## EXERCISE PROMPT
Count the lines below that contain the word "electronic", and reply with that number alone.

AVAILABLE DATA: Begin

Computed values

a single Ni adatom at an A step (with a square microfacet) of Co(0001) | r2SCAN+rVV10 (remark: this method missed its lab check on barriers) | upper-terrace surface diffusion activation energy, hop mechanism 0.087 eV | migration barrier along the step bottom, by hopping 0.409 eV | step-down diffusion barrier via the hopping mechanism, relative to the upper-edge site 0.702 eV | additional step-edge barrier for hopping down, taken as descent saddle energy minus terrace saddle energy 0.705 eV | push-out barrier for step descent, from the upper edge 0.169 eV | Ehrlich–Schwöbel barrier via atomic exchange (saddle-point energy at the step minus that on the terrace) 0.172 eV
isolated Pt adatom at the B-type step (triangular microfacet) on Cu(111) | DFT (PBEsol) (remark: the same calculation in r2SCAN+rVV10 missed its lab check on barriers; the adatom is metastable, as it's lower once it enters or rearranges the surface) | upper-terrace surface diffusion activation energy, hop mechanism 0.043 eV | migration barrier along the step bottom, by hopping 0.550 eV | step-down diffusion barrier via the hopping mechanism, relative to the upper-edge site 0.988 eV | additional step-edge barrier for hopping down, taken as descent saddle energy minus terrace saddle energy 0.811 eV | push-out barrier for step descent, from the upper edge 0.024 eV | Ehrlich–Schwöbel barrier via atomic exchange (saddle-point energy at the step minus that on the terrace) -0.153 eV
a single Os adatom at an A step (with a square microfacet) of Os(0001) | RPBE (remark: the same calculation in r2SCAN+rVV10 missed its lab check on barriers) | upper-terrace surface diffusion activation energy, hop mechanism 0.867 eV | migration barrier along the step bottom, by hopping 1.666 eV | push-out barrier for step descent, from the upper edge 1.000 eV | Ehrlich–Schwöbel barrier via atomic exchange (saddle-point energy at the step minus that on the terrace) -0.148 eV
Au adatom at a close-packed Mo(110) step | DFT (PBEsol) (remark: the same calculation in r2SCAN+rVV10 missed its lab check on barriers) | upper-terrace surface diffusion activation energy, hop mechanism 0.222 eV | migration barrier along the step bottom, by hopping 0.275 eV | step-down diffusion barrier via the hopping mechanism, relative to the upper-edge site 0.337 eV | additional step-edge barrier for hopping down, taken as descent saddle energy minus terrace saddle energy 0.140 eV
isolated Cu adatom at the B-type step (triangular microfacet) on Al(111) | DFT (PBEsol) (remark: the same calculation in r2SCAN+rVV10 missed its lab check on barriers) | upper-terrace surface diffusion activation energy, hop mechanism 0.028 eV | migration barrier along the step bottom, by hopping 0.454 eV | step-down diffusion barrier via the hopping mechanism, relative to the upper-edge site 0.382 eV | additional step-edge barrier for hopping down, taken as descent saddle energy minus terrace saddle energy 0.332 eV | push-out barrier for step descent, from the upper edge 0.007 eV | Ehrlich–Schwöbel barrier via atomic exchange (saddle-point energy at the step minus that on the terrace) -0.043 eV
a single Co adatom at an A step (with a square microfacet) of Ni(111) | RPBE (remark: the same calculation in r2SCAN+rVV10 missed its lab check on barriers) | upper-terrace surface diffusion activation energy, hop mechanism 0.095 eV | migration barrier along the step bottom, by hopping 0.460 eV | step-down diffusion barrier via the hopping mechanism, relative to the upper-edge site 0.555 eV | additional step-edge barrier for hopping down, taken as descent saddle energy minus terrace saddle energy 0.461 eV | push-out barrier for step descent, from the upper edge 0.320 eV | Ehrlich–Schwöbel barrier via atomic exchange (saddle-point energy at the step minus that on the terrace) 0.226 eV
one adsorbed Rh atom at an A-type step (square microfacet) of Rh(111) with an alternating Rh–Si step edge | DFT (PBEsol) (remark: the same calculation in r2SCAN+rVV10 missed its lab check on barriers; the adatom is metastable, as it's lower once it enters or rearranges the surface; the added element's arrangement is assumed) | upper-terrace surface diffusion activation energy, hop mechanism 0.164 eV | migration barrier along the step bottom, by hopping 0.888 eV | step-down diffusion barrier via the hopping mechanism, relative to the upper-edge site 0.679 eV | additional step-edge barrier for hopping down, taken as descent saddle energy minus terrace saddle energy -0.214 eV | push-out barrier for step descent, from the upper edge 0.092 eV | Ehrlich–Schwöbel barrier via atomic exchange (saddle-point energy at the step minus that on the terrace) -0.801 eV
a single Au adatom at a B step (with a triangular microfacet) of Au(111) | r2SCAN+rVV10 (remark: this method missed its lab check on barriers) | upper-terrace surface diffusion activation energy, hop mechanism 0.099 eV | migration barrier along the step bottom, by hopping 0.380 eV | step-down diffusion barrier via the hopping mechanism, relative to the upper-edge site 0.310 eV | additional step-edge barrier for hopping down, taken as descent saddle energy minus terrace saddle energy 0.051 eV | push-out barrier for step descent, from the upper edge 0.304 eV | Ehrlich–Schwöbel barrier via atomic exchange (saddle-point energy at the step minus that on the terrace) 0.045 eV
single Ru adatom at an Zn-decorated B step of Ru(0001) (triangular microfacet, Zn in every third edge site) | r2SCAN+rVV10 (remark: this method missed its lab check on barriers; the program warned about an electronic state; functionals disagree on its spin; the slab's magnetism may be an artefact; the added element's arrangement is assumed) | upper-terrace surface diffusion activation energy, hop mechanism 0.624 eV | migration barrier along the step bottom, by hopping 0.907 eV | step-down diffusion barrier via the hopping mechanism, relative to the upper-edge site 0.784 eV | additional step-edge barrier for hopping down, taken as descent saddle energy minus terrace saddle energy 0.426 eV | push-out barrier for step descent, from the upper edge 0.192 eV | Ehrlich–Schwöbel barrier via atomic exchange (saddle-point energy at the step minus that on the terrace) -0.167 eV
a single Ta adatom at a close-packed step of W(110) | RPBE (remark: the same calculation in r2SCAN+rVV10 missed its lab check on barriers) | upper-terrace surface diffusion activation energy, hop mechanism 0.740 eV | migration barrier along the step bottom, by hopping 0.752 eV | step-down diffusion barrier via the hopping mechanism, relative to the upper-edge site 1.961 eV | additional step-edge barrier for hopping down, taken as descent saddle energy minus terrace saddle energy 1.674 eV | push-out barrier for step descent, from the upper edge 1.330 eV | Ehrlich–Schwöbel barrier via atomic exchange (saddle-point energy at the step minus that on the terrace) 1.043 eV
one adsorbed Ir atom at an A-type step (square microfacet) of Ir(111) with an alternating Ir–Al step edge | RPBE (remark: the same calculation in r2SCAN+rVV10 missed its lab check on barriers; the adatom is metastable, as it's lower once it enters or rearranges the surface; the added element's arrangement is assumed) | upper-terrace surface diffusion activation energy, hop mechanism 0.357 eV | migration barrier along the step bottom, by hopping 1.245 eV | step-down diffusion barrier via the hopping mechanism, relative to the upper-edge site 0.875 eV | additional step-edge barrier for hopping down, taken as descent saddle energy minus terrace saddle energy -0.118 eV | push-out barrier for step descent, from the upper edge 0.259 eV | Ehrlich–Schwöbel barrier via atomic exchange (saddle-point energy at the step minus that on the terrace) -0.734 eV
single W atom adsorbed at an A-type, square-microfaceted step of Pt(111) | r2SCAN+rVV10 (remark: this method missed its lab check on barriers; the adatom is metastable, as it's lower once it enters or rearranges the surface; the program warned about an electronic state; the slab's magnetism may be an artefact) | upper-terrace surface diffusion activation energy, hop mechanism 0.206 eV | migration barrier along the step bottom, by hopping 1.123 eV | additional step-edge barrier for hopping down, taken as descent saddle energy minus terrace saddle energy 0.861 eV | Ehrlich–Schwöbel barrier via atomic exchange (saddle-point energy at the step minus that on the terrace) -0.344 eV
Cu adatom at a close-packed Ta(110) step | DFT (PBEsol) (remark: the same calculation in r2SCAN+rVV10 missed its lab check on barriers) | upper-terrace surface diffusion activation energy, hop mechanism 0.351 eV | migration barrier along the step bottom, by hopping 0.373 eV | step-down diffusion barrier via the hopping mechanism, relative to the upper-edge site 0.643 eV | additional step-edge barrier for hopping down, taken as descent saddle energy minus terrace saddle energy 0.456 eV | push-out barrier for step descent, from the upper edge 0.982 eV | Ehrlich–Schwöbel barrier via atomic exchange (saddle-point energy at the step minus that on the terrace) 0.796 eV
single Pd adatom at an A-type step on Pd(111) | DFT (PBEsol) (remark: the same calculation in r2SCAN+rVV10 missed its lab check on barriers) | upper-terrace surface diffusion activation energy, hop mechanism 0.130 eV | migration barrier along the step bottom, by hopping 0.520 eV | step-down diffusion barrier via the hopping mechanism, relative to the upper-edge site 0.670 eV | additional step-edge barrier for hopping down, taken as descent saddle energy minus terrace saddle energy 0.495 eV | push-out barrier for step descent, from the upper edge 0.467 eV | Ehrlich–Schwöbel barrier via atomic exchange (saddle-point energy at the step minus that on the terrace) 0.291 eV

Computed values

[SevenNet-0 (machine-learned potential)] Y2Ni2Te [P-6m2]: shear modulus (VRH average) = 25.48 GPa, Young's modulus (Voigt–Reuss–Hill average) = 67.71 GPa, c11 = 93.07 GPa, c12 = 56.74 GPa, c13 = 44.80 GPa, c33 = 114.8 GPa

AVAILABLE DATA: End

## RESPONSE
2